■ Your objective: Nothing but the lines from the one containing "ML-hybrid DFT (HSE06) predicts that Ba2Cu3O4Cl2" through the one containing "We ran ML-r²SCAN on Ca$_2$Ba$_2$Sb$_2$O", both included, should be given again, each exactly as written below.

(Stored data)
+ + +
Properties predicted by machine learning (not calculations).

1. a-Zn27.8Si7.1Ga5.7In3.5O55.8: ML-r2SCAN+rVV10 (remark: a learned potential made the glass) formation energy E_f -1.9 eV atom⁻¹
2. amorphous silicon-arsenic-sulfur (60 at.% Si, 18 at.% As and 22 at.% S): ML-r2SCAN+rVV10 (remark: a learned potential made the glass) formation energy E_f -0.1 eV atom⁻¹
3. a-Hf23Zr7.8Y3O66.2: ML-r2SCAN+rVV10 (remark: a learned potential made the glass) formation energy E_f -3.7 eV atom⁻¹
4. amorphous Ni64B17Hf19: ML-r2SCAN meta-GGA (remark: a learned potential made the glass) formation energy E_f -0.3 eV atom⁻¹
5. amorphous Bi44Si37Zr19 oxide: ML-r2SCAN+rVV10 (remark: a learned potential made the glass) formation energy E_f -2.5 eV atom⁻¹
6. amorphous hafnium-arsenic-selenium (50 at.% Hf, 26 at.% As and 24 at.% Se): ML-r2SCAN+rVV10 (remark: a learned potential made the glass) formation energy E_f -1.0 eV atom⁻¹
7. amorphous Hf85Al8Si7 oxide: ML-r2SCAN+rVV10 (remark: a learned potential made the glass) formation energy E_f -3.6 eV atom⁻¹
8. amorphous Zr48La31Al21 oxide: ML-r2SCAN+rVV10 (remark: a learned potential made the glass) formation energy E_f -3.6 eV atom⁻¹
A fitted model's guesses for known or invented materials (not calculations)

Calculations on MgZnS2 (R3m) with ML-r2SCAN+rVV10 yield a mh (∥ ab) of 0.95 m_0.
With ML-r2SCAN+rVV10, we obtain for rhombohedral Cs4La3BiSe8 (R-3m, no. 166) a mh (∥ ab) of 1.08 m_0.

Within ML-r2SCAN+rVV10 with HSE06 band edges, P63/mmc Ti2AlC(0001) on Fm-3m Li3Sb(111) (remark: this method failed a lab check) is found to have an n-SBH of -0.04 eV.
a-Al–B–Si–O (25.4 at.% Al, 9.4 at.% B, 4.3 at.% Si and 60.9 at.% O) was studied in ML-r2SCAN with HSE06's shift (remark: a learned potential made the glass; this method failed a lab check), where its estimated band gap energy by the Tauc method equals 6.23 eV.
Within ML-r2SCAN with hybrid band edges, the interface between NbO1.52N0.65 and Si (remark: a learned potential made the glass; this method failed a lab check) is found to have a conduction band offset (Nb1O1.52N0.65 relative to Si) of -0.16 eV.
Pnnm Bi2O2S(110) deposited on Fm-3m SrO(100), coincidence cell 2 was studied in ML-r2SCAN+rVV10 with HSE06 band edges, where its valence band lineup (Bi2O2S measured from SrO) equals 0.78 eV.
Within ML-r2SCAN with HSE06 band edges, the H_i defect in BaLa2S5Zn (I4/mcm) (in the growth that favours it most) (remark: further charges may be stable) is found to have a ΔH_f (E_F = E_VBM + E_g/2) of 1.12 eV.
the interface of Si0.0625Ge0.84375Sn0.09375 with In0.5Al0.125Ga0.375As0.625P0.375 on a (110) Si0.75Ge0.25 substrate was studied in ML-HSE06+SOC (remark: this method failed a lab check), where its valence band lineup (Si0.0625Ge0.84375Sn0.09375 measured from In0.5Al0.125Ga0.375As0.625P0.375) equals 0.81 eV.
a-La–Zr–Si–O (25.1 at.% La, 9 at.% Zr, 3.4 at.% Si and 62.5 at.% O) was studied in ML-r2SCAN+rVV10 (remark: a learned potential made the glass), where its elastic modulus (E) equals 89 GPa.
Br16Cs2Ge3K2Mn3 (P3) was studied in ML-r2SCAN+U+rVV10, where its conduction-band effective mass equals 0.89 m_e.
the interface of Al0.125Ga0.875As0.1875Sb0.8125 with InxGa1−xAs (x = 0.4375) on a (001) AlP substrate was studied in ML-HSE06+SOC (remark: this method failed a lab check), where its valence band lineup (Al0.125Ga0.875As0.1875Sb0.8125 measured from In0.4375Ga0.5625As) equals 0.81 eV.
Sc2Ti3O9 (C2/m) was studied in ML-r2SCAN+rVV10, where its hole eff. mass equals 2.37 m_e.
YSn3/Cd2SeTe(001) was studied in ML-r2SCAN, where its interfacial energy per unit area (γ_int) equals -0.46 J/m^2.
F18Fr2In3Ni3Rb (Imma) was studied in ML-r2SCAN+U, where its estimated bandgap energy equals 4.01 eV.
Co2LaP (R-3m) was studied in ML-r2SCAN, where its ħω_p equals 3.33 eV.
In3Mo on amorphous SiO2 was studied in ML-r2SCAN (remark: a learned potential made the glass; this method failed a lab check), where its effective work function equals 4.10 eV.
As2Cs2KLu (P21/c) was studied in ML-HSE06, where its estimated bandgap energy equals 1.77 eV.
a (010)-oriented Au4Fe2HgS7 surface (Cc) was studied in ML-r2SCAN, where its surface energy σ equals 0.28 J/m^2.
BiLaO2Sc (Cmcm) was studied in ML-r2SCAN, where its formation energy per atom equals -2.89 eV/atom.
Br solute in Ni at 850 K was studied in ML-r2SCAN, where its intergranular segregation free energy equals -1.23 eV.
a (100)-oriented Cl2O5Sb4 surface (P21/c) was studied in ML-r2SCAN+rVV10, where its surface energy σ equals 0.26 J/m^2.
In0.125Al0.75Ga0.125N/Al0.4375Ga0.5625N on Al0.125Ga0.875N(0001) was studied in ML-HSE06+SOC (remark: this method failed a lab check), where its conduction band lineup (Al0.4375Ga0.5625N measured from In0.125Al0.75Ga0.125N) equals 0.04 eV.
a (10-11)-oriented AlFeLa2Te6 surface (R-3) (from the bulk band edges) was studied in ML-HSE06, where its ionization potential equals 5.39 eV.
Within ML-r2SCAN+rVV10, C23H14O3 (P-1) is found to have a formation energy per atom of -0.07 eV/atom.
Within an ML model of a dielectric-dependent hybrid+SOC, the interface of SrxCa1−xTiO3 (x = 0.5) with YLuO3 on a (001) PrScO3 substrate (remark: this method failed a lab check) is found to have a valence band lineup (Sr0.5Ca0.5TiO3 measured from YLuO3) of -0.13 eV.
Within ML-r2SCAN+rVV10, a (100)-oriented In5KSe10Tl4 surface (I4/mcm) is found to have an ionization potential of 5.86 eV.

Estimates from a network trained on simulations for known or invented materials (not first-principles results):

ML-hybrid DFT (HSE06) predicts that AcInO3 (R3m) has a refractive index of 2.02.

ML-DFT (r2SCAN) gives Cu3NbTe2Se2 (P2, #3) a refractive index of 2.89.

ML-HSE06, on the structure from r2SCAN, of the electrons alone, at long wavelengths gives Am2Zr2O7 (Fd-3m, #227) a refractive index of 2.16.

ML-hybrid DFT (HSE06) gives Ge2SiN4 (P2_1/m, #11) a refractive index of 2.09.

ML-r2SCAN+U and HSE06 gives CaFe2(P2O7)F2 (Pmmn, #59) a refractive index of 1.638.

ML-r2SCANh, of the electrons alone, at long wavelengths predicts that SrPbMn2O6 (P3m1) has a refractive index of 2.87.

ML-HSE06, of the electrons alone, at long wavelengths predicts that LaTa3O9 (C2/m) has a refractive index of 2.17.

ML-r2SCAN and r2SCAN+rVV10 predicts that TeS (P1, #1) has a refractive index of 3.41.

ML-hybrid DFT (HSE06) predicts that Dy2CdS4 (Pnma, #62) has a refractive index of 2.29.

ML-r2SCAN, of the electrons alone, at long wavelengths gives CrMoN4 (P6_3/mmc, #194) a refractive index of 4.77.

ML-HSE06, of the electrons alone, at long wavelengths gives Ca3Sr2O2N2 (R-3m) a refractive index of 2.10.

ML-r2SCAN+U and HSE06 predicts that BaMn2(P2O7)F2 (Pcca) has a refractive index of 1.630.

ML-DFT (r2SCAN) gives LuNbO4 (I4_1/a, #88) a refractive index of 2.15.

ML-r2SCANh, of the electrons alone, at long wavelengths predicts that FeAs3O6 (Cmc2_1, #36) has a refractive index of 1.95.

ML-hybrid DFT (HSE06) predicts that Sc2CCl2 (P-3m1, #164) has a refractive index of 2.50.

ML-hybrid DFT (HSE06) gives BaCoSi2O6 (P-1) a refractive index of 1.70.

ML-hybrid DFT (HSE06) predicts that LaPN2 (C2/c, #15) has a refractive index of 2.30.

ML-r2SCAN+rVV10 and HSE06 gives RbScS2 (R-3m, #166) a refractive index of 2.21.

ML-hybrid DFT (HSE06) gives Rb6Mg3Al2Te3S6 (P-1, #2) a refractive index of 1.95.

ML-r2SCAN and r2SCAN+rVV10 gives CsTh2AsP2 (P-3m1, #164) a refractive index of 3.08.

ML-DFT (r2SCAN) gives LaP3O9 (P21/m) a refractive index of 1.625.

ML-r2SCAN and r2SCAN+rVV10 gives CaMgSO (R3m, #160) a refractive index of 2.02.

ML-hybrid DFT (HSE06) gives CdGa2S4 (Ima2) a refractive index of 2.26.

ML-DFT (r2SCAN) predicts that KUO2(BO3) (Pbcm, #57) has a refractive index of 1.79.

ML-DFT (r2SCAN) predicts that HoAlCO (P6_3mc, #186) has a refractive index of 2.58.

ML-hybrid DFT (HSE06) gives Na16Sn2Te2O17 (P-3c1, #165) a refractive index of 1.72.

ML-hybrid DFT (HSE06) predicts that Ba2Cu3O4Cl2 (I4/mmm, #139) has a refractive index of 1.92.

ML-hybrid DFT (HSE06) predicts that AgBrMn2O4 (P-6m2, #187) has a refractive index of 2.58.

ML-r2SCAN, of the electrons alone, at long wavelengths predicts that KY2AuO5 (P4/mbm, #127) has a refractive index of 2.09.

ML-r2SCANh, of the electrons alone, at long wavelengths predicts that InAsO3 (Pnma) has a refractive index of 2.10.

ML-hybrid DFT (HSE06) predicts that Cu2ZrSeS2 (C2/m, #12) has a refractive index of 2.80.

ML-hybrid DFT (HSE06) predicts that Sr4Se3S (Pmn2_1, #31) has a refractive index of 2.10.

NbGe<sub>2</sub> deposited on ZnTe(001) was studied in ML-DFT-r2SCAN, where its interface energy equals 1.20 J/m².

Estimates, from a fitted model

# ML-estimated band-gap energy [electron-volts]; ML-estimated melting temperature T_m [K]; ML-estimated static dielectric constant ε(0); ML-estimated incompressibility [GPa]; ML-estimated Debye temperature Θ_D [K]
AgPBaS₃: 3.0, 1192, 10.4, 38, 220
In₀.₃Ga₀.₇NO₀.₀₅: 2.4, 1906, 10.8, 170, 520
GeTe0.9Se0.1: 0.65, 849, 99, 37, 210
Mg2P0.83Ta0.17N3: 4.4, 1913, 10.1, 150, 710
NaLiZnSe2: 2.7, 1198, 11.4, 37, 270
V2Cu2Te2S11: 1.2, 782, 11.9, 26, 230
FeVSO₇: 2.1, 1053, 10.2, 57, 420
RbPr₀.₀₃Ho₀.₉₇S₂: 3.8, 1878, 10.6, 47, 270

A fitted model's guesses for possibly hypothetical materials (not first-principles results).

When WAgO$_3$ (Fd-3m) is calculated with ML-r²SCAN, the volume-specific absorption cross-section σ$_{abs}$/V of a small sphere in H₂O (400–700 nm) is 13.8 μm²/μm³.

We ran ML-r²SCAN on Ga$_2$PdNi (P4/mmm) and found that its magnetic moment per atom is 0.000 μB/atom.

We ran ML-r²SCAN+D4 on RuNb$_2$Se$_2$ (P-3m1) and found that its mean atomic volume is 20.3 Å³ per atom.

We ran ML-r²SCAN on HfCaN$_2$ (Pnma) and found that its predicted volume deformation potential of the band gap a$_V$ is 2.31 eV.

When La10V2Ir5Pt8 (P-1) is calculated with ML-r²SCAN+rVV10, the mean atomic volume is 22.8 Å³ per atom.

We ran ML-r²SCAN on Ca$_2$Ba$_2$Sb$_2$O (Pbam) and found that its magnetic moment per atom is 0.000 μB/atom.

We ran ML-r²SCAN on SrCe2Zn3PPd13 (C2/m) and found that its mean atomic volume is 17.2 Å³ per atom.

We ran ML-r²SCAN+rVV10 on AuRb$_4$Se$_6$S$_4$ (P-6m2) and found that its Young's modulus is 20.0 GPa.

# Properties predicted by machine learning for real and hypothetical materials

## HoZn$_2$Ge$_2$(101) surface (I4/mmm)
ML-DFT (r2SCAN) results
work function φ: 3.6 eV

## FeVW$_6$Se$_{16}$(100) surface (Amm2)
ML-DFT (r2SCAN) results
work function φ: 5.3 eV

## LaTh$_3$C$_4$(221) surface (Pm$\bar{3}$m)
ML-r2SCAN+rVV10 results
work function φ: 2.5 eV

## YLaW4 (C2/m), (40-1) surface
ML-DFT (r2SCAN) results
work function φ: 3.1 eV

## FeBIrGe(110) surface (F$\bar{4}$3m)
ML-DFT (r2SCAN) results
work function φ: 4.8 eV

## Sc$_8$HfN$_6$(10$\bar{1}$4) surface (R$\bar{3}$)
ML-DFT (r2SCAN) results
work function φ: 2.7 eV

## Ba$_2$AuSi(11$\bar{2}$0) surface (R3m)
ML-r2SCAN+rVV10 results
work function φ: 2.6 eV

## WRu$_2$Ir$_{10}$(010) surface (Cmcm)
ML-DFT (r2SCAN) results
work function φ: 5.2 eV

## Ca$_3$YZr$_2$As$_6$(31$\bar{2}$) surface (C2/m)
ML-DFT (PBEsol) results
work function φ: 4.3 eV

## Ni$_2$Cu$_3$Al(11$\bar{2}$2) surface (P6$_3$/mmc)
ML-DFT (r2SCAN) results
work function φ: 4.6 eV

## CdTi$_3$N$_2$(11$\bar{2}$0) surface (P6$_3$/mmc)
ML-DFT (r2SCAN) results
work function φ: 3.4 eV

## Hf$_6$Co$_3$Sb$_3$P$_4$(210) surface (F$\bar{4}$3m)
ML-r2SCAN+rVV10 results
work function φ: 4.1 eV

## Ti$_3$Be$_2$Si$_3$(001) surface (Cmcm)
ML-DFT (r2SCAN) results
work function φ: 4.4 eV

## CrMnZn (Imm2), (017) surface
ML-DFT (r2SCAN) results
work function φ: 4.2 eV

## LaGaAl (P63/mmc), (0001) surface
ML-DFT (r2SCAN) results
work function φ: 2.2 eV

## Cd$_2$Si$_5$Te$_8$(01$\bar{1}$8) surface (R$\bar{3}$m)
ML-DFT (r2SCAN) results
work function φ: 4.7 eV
+ + +
■ Exercise output:
ML-hybrid DFT (HSE06) predicts that Ba2Cu3O4Cl2 (I4/mmm, #139) has a refractive index of 1.92.

ML-hybrid DFT (HSE06) predicts that AgBrMn2O4 (P-6m2, #187) has a refractive index of 2.58.

ML-r2SCAN, of the electrons alone, at long wavelengths predicts that KY2AuO5 (P4/mbm, #127) has a refractive index of 2.09.

ML-r2SCANh, of the electrons alone, at long wavelengths predicts that InAsO3 (Pnma) has a refractive index of 2.10.

ML-hybrid DFT (HSE06) predicts that Cu2ZrSeS2 (C2/m, #12) has a refractive index of 2.80.

ML-hybrid DFT (HSE06) predicts that Sr4Se3S (Pmn2_1, #31) has a refractive index of 2.10.

NbGe<sub>2</sub> deposited on ZnTe(001) was studied in ML-DFT-r2SCAN, where its interface energy equals 1.20 J/m².

Estimates, from a fitted model

# ML-estimated band-gap energy [electron-volts]; ML-estimated melting temperature T_m [K]; ML-estimated static dielectric constant ε(0); ML-estimated incompressibility [GPa]; ML-estimated Debye temperature Θ_D [K]
AgPBaS₃: 3.0, 1192, 10.4, 38, 220
In₀.₃Ga₀.₇NO₀.₀₅: 2.4, 1906, 10.8, 170, 520
GeTe0.9Se0.1: 0.65, 849, 99, 37, 210
Mg2P0.83Ta0.17N3: 4.4, 1913, 10.1, 150, 710
NaLiZnSe2: 2.7, 1198, 11.4, 37, 270
V2Cu2Te2S11: 1.2, 782, 11.9, 26, 230
FeVSO₇: 2.1, 1053, 10.2, 57, 420
RbPr₀.₀₃Ho₀.₉₇S₂: 3.8, 1878, 10.6, 47, 270

A fitted model's guesses for possibly hypothetical materials (not first-principles results).

When WAgO$_3$ (Fd-3m) is calculated with ML-r²SCAN, the volume-specific absorption cross-section σ$_{abs}$/V of a small sphere in H₂O (400–700 nm) is 13.8 μm²/μm³.

We ran ML-r²SCAN on Ga$_2$PdNi (P4/mmm) and found that its magnetic moment per atom is 0.000 μB/atom.

We ran ML-r²SCAN+D4 on RuNb$_2$Se$_2$ (P-3m1) and found that its mean atomic volume is 20.3 Å³ per atom.

We ran ML-r²SCAN on HfCaN$_2$ (Pnma) and found that its predicted volume deformation potential of the band gap a$_V$ is 2.31 eV.

When La10V2Ir5Pt8 (P-1) is calculated with ML-r²SCAN+rVV10, the mean atomic volume is 22.8 Å³ per atom.

We ran ML-r²SCAN on Ca$_2$Ba$_2$Sb$_2$O (Pbam) and found that its magnetic moment per atom is 0.000 μB/atom.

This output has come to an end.